- [YOUR OBJECTIVE]: In the records below, begin at the line containing "Pt 3.741 5.252 6.771" and end at the line containing "Al 1.487 3.262 12.982"; quote every line in that span exactly, including both boundary lines, and no others.

- [RECORDS FOR THE EXERCISE]:
#####

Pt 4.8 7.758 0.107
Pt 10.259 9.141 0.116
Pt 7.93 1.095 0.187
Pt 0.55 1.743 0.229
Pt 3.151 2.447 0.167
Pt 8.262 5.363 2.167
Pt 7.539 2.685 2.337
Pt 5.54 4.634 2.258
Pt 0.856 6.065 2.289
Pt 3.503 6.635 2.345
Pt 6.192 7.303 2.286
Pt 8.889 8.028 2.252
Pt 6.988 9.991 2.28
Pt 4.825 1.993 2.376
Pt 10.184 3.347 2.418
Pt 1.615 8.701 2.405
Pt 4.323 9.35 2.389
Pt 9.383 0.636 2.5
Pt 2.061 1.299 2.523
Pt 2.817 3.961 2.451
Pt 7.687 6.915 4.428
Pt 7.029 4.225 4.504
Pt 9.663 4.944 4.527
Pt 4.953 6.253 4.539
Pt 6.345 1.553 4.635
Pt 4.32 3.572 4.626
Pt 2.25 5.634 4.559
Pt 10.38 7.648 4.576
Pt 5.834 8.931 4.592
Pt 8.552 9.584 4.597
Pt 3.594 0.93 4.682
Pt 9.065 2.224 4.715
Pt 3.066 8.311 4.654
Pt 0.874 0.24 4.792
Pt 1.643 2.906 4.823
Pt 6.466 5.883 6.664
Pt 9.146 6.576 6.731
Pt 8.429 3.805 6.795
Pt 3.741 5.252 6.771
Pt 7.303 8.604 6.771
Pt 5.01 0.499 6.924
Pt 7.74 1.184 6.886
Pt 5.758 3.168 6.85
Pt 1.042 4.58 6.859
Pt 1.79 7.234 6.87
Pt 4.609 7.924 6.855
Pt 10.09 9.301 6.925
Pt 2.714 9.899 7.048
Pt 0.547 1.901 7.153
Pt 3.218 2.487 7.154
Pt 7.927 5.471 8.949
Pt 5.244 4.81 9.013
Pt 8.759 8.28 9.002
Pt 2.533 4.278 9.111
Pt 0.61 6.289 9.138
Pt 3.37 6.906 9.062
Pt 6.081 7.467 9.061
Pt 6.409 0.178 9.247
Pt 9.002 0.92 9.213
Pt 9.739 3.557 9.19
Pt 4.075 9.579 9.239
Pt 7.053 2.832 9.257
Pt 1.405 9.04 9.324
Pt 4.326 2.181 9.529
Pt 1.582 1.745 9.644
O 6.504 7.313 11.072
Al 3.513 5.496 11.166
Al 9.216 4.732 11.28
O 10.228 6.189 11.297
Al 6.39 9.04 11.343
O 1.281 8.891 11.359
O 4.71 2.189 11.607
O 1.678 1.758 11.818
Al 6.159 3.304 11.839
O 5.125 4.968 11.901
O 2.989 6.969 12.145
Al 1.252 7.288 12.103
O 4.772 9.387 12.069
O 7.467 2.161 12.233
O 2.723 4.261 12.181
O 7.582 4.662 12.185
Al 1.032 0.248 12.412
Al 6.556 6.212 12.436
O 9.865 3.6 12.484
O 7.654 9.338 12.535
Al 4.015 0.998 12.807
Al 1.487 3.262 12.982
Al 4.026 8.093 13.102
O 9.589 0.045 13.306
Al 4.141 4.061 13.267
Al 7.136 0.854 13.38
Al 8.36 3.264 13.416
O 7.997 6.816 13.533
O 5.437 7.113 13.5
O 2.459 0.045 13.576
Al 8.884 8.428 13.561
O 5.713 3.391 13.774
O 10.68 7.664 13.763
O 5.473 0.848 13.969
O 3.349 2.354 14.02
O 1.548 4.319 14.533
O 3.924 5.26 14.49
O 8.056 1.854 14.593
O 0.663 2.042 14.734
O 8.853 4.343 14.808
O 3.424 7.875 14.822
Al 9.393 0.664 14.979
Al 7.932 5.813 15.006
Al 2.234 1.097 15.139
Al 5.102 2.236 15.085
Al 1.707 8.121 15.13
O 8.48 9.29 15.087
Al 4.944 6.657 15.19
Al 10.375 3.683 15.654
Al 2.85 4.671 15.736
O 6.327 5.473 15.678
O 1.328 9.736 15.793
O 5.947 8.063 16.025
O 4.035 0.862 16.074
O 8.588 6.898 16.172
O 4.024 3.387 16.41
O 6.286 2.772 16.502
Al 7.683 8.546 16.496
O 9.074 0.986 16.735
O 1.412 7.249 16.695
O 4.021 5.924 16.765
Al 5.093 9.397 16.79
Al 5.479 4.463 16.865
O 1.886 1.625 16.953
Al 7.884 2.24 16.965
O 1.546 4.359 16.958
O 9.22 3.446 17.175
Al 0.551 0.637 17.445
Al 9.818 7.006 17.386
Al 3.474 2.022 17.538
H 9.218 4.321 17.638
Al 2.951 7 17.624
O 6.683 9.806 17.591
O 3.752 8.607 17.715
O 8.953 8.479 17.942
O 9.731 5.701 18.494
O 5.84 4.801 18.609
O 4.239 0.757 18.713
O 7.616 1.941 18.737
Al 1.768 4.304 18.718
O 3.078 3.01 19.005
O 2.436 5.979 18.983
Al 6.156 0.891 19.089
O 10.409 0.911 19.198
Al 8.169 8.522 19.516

#####

- [REPLY TO THE TASK]:
Pt 3.741 5.252 6.771
Pt 7.303 8.604 6.771
Pt 5.01 0.499 6.924
Pt 7.74 1.184 6.886
Pt 5.758 3.168 6.85
Pt 1.042 4.58 6.859
Pt 1.79 7.234 6.87
Pt 4.609 7.924 6.855
Pt 10.09 9.301 6.925
Pt 2.714 9.899 7.048
Pt 0.547 1.901 7.153
Pt 3.218 2.487 7.154
Pt 7.927 5.471 8.949
Pt 5.244 4.81 9.013
Pt 8.759 8.28 9.002
Pt 2.533 4.278 9.111
Pt 0.61 6.289 9.138
Pt 3.37 6.906 9.062
Pt 6.081 7.467 9.061
Pt 6.409 0.178 9.247
Pt 9.002 0.92 9.213
Pt 9.739 3.557 9.19
Pt 4.075 9.579 9.239
Pt 7.053 2.832 9.257
Pt 1.405 9.04 9.324
Pt 4.326 2.181 9.529
Pt 1.582 1.745 9.644
O 6.504 7.313 11.072
Al 3.513 5.496 11.166
Al 9.216 4.732 11.28
O 10.228 6.189 11.297
Al 6.39 9.04 11.343
O 1.281 8.891 11.359
O 4.71 2.189 11.607
O 1.678 1.758 11.818
Al 6.159 3.304 11.839
O 5.125 4.968 11.901
O 2.989 6.969 12.145
Al 1.252 7.288 12.103
O 4.772 9.387 12.069
O 7.467 2.161 12.233
O 2.723 4.261 12.181
O 7.582 4.662 12.185
Al 1.032 0.248 12.412
Al 6.556 6.212 12.436
O 9.865 3.6 12.484
O 7.654 9.338 12.535
Al 4.015 0.998 12.807
Al 1.487 3.262 12.982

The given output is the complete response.